> [Description of the task]: Would you please output the records exactly as they appear below?

** Opening Records shown block **

According to ML-r2SCAN+rVV10, monoclinic Tl$_{2}$Nb$_{4}$O$_{11}$ in #15 (remark: without LO-TO splitting) has a highest optical phonon frequency at Γ of 920 1/cm.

tetragonal Li2CaNpF8 (space group #102) by ML-r²SCAN (remark: without LO-TO splitting) -> highest zone-center phonon 546 cm⁻¹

Machine-learning estimates (not simulated directly).

According to ML-r2SCAN+rVV10, β-PbF$_{2}$(110) on cubic RbAu(110) has an interface dipole potential step ΔV of 0.5 eV. At the ML-r2SCAN shifted to the HSE06 gap level, Al$_{8}$La$_{7}$O$_{24}$Y (space group Pm$\bar{3}$m) shows a predicted E$_{onset}$ − E$_{g}$ of 0.64 eV. At the ML-r2SCAN+rVV10 level, a-Hf$_{0.94}$H$_{0.06}$ (density 3.221 g/cm³) (remark: a learned potential made the glass) shows an average bond length of 2.58 angstrom. At the ML-r²SCAN level, MgNiPt$_{2}$ (space group R$\bar{3}$m) shows a minimum unscreened ħω_p over polarizations of 3.9 eV.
A (101) slab of monoclinic Ca3Si3P4N4 (Cm, no. 8) was studied in ML-r2SCAN, where its half the trace of the surface stress tensor (tensile positive) equals 0.6 N/m.
A (101) slab of tetragonal Gd2HfAlC (P4/mmm, no. 123) was studied in ML-r2SCAN, where its half the trace of the surface stress tensor (tensile positive) equals 1.2 N/m.
A (001) slab of triclinic BaFe2TaO6(O2) (P-1, no. 2) was studied in ML-r2SCAN, where its half the trace of the surface stress tensor (tensile positive) equals 0.1 N/m.
A (110) slab of tetragonal ErMn4Fe8 (I4/mmm, no. 139) was studied in ML-r2SCAN, where its half the trace of the surface stress tensor (tensile positive) equals 0.7 N/m.
Within ML-r2SCAN, a (10-16) slab of trigonal Ta3Mn4NbCoIr3 (P3m1, no. 156) is found to have a half the trace of the surface stress tensor (tensile positive) of 2.2 N/m.
Within ML-r2SCAN, a (01-12) slab of rhombohedral BaZn2S4 (R-3, no. 148) is found to have a half the trace of the surface stress tensor (tensile positive) of 0.3 N/m.
A (211) slab of L12 Cu3Zn was studied in ML-r2SCAN, where its half the trace of the surface stress tensor (tensile positive) equals 1.9 N/m.
The (100) surface of BaCuScSeS2 (Cmcm) was studied in ML-r2SCAN, where its half the trace of the surface stress tensor (tensile positive) equals 0.5 N/m.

β-AlGaO3/β-Al0.5In0.25Ga1.25O3 on β-Al0.5In0.25Ga1.25O3(−201)
functional: an ML model of a dielectric-dependent hybrid + SOC
remark: this method failed a lab check
barrier height for holes going from β-AlGaO₃ to β-Al₀.₅In₀.₂₅Ga₁.₂₅O₃: -0.3 eV

RbNdMo2O8 (Pbcn), Nb on Mo's site, in the growth that favours it most
functional: ML-r²SCAN with HSE06 band edges
remark: further charges may be stable
formation energy with the Fermi level at midgap: 1.8 eV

Q: What does ML-r2SCAN meta-GGA give for V in the Al matrix (T = 500 K)?
A: The Gibbs free energy of grain boundary segregation is -0.23 eV.

Task: estimate the ML-r2SCAN+rVV10 with HSE06 band edges result for a N dopant on a Te site (N_Te) in orthorhombic BaYAgTe3 (space group Cmcm) (under the most favorable growth conditions for the defect) (remark: further charges may be stable).
Answer: midgap formation energy 2.34 eV

Task: estimate the ML-r2SCAN+rVV10 with HSE06 band edges result for Bi2Ru2O7(110) (Fd-3m) on a MgSiN2(010) (Pna21) substrate (remark: this method failed a lab check).
Answer: electron injection barrier 3.74 eV

Q: What does ML-r2SCAN+rVV10 with HSE06 band edges give for a CaPtO3(110) (Cmcm)/AgI(110) (F-43m) stack?
A: The hole barrier from the film into the substrate is -0.06 eV.

Task: estimate the ML-r2SCAN+rVV10 result for triclinic K14Ba5Al14Te22S11 (space group P-1).
Answer: estimated bandgap 2.40 eV

Q: What does ML-r2SCAN meta-GGA give for Fe in Al at 650 K?
A: The Gibbs free energy of grain boundary segregation is -0.35 eV.

Q: What does ML-HSE06 + SOC give for the interface of Al0.625Ga0.375As0.875P0.125 with Al0.1875Ga0.8125As0.6875P0.3125, coherently strained to (001)-oriented GaAs (remark: this method failed a lab check)?
A: The electron barrier from the first layer into the second layer is 0.04 eV.

Q: What does ML-r2SCAN+rVV10 give for BaCa2ZrSi3Pt3 (space group P-4m2)?
A: The rigidity modulus is 35.2 GPa.

Task: estimate the ML-r2SCAN+rVV10 result for tetragonal Sr4GaSb4 (space group P42/nmc).
Answer: bulk modulus B 38.0 GPa

Task: estimate the ML-r2SCAN meta-GGA result for trigonal Ti2Ta(20-21) (space group P-3m1).
Answer: vacuum work function 3.63 eV

Q: What does ML-HSE06 + SOC give for the interface of InP with AlAs0.375Sb0.625, coherently strained to (001)-oriented GaSb (remark: this method failed a lab check)?
A: The electron barrier from the first layer into the second layer is 0.70 eV.

Task: estimate the ML-r2SCANh result for AlRhO3 (space group P63/mmc).
Answer: enthalpy of formation -2.15 eV atom⁻¹

Q: What does ML-r2SCAN meta-GGA give for triclinic Bi4MgO8(112) (space group P1) (from the bulk band edges)?
A: The ionization potential is 5.42 eV.

Task: estimate the ML-r2SCAN meta-GGA result for Ba5Pd7Cl4O28 (space group C2/c).
Answer: εs 10.5

Task: estimate the ML-r2SCAN meta-GGA result for RhCa4Au (space group C2/m).
Answer: enthalpy of formation -0.47 eV atom⁻¹

Task: estimate the ML-HSE06 hybrid DFT result for a P-on-In antisite (P_In) in rhombohedral ordered InAs0.5P0.5 (space group R3m) (remark: further charges may be stable).
Answer: trap level Et − Ev (1+/0) 0.84 eV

** Closing Records shown block **

> [Answer box]:
According to ML-r2SCAN+rVV10, monoclinic Tl$_{2}$Nb$_{4}$O$_{11}$ in #15 (remark: without LO-TO splitting) has a highest optical phonon frequency at Γ of 920 1/cm.

tetragonal Li2CaNpF8 (space group #102) by ML-r²SCAN (remark: without LO-TO splitting) -> highest zone-center phonon 546 cm⁻¹

Machine-learning estimates (not simulated directly).

According to ML-r2SCAN+rVV10, β-PbF$_{2}$(110) on cubic RbAu(110) has an interface dipole potential step ΔV of 0.5 eV. At the ML-r2SCAN shifted to the HSE06 gap level, Al$_{8}$La$_{7}$O$_{24}$Y (space group Pm$\bar{3}$m) shows a predicted E$_{onset}$ − E$_{g}$ of 0.64 eV. At the ML-r2SCAN+rVV10 level, a-Hf$_{0.94}$H$_{0.06}$ (density 3.221 g/cm³) (remark: a learned potential made the glass) shows an average bond length of 2.58 angstrom. At the ML-r²SCAN level, MgNiPt$_{2}$ (space group R$\bar{3}$m) shows a minimum unscreened ħω_p over polarizations of 3.9 eV.
A (101) slab of monoclinic Ca3Si3P4N4 (Cm, no. 8) was studied in ML-r2SCAN, where its half the trace of the surface stress tensor (tensile positive) equals 0.6 N/m.
A (101) slab of tetragonal Gd2HfAlC (P4/mmm, no. 123) was studied in ML-r2SCAN, where its half the trace of the surface stress tensor (tensile positive) equals 1.2 N/m.
A (001) slab of triclinic BaFe2TaO6(O2) (P-1, no. 2) was studied in ML-r2SCAN, where its half the trace of the surface stress tensor (tensile positive) equals 0.1 N/m.
A (110) slab of tetragonal ErMn4Fe8 (I4/mmm, no. 139) was studied in ML-r2SCAN, where its half the trace of the surface stress tensor (tensile positive) equals 0.7 N/m.
Within ML-r2SCAN, a (10-16) slab of trigonal Ta3Mn4NbCoIr3 (P3m1, no. 156) is found to have a half the trace of the surface stress tensor (tensile positive) of 2.2 N/m.
Within ML-r2SCAN, a (01-12) slab of rhombohedral BaZn2S4 (R-3, no. 148) is found to have a half the trace of the surface stress tensor (tensile positive) of 0.3 N/m.
A (211) slab of L12 Cu3Zn was studied in ML-r2SCAN, where its half the trace of the surface stress tensor (tensile positive) equals 1.9 N/m.
The (100) surface of BaCuScSeS2 (Cmcm) was studied in ML-r2SCAN, where its half the trace of the surface stress tensor (tensile positive) equals 0.5 N/m.

β-AlGaO3/β-Al0.5In0.25Ga1.25O3 on β-Al0.5In0.25Ga1.25O3(−201)
functional: an ML model of a dielectric-dependent hybrid + SOC
remark: this method failed a lab check
barrier height for holes going from β-AlGaO₃ to β-Al₀.₅In₀.₂₅Ga₁.₂₅O₃: -0.3 eV

RbNdMo2O8 (Pbcn), Nb on Mo's site, in the growth that favours it most
functional: ML-r²SCAN with HSE06 band edges
remark: further charges may be stable
formation energy with the Fermi level at midgap: 1.8 eV

Q: What does ML-r2SCAN meta-GGA give for V in the Al matrix (T = 500 K)?
A: The Gibbs free energy of grain boundary segregation is -0.23 eV.

Task: estimate the ML-r2SCAN+rVV10 with HSE06 band edges result for a N dopant on a Te site (N_Te) in orthorhombic BaYAgTe3 (space group Cmcm) (under the most favorable growth conditions for the defect) (remark: further charges may be stable).
Answer: midgap formation energy 2.34 eV

Task: estimate the ML-r2SCAN+rVV10 with HSE06 band edges result for Bi2Ru2O7(110) (Fd-3m) on a MgSiN2(010) (Pna21) substrate (remark: this method failed a lab check).
Answer: electron injection barrier 3.74 eV

Q: What does ML-r2SCAN+rVV10 with HSE06 band edges give for a CaPtO3(110) (Cmcm)/AgI(110) (F-43m) stack?
A: The hole barrier from the film into the substrate is -0.06 eV.

Task: estimate the ML-r2SCAN+rVV10 result for triclinic K14Ba5Al14Te22S11 (space group P-1).
Answer: estimated bandgap 2.40 eV

Q: What does ML-r2SCAN meta-GGA give for Fe in Al at 650 K?
A: The Gibbs free energy of grain boundary segregation is -0.35 eV.

Q: What does ML-HSE06 + SOC give for the interface of Al0.625Ga0.375As0.875P0.125 with Al0.1875Ga0.8125As0.6875P0.3125, coherently strained to (001)-oriented GaAs (remark: this method failed a lab check)?
A: The electron barrier from the first layer into the second layer is 0.04 eV.

Q: What does ML-r2SCAN+rVV10 give for BaCa2ZrSi3Pt3 (space group P-4m2)?
A: The rigidity modulus is 35.2 GPa.

Task: estimate the ML-r2SCAN+rVV10 result for tetragonal Sr4GaSb4 (space group P42/nmc).
Answer: bulk modulus B 38.0 GPa

Task: estimate the ML-r2SCAN meta-GGA result for trigonal Ti2Ta(20-21) (space group P-3m1).
Answer: vacuum work function 3.63 eV

Q: What does ML-HSE06 + SOC give for the interface of InP with AlAs0.375Sb0.625, coherently strained to (001)-oriented GaSb (remark: this method failed a lab check)?
A: The electron barrier from the first layer into the second layer is 0.70 eV.

Task: estimate the ML-r2SCANh result for AlRhO3 (space group P63/mmc).
Answer: enthalpy of formation -2.15 eV atom⁻¹

Q: What does ML-r2SCAN meta-GGA give for triclinic Bi4MgO8(112) (space group P1) (from the bulk band edges)?
A: The ionization potential is 5.42 eV.

Task: estimate the ML-r2SCAN meta-GGA result for Ba5Pd7Cl4O28 (space group C2/c).
Answer: εs 10.5

Task: estimate the ML-r2SCAN meta-GGA result for RhCa4Au (space group C2/m).
Answer: enthalpy of formation -0.47 eV atom⁻¹

Task: estimate the ML-HSE06 hybrid DFT result for a P-on-In antisite (P_In) in rhombohedral ordered InAs0.5P0.5 (space group R3m) (remark: further charges may be stable).
Answer: trap level Et − Ev (1+/0) 0.84 eV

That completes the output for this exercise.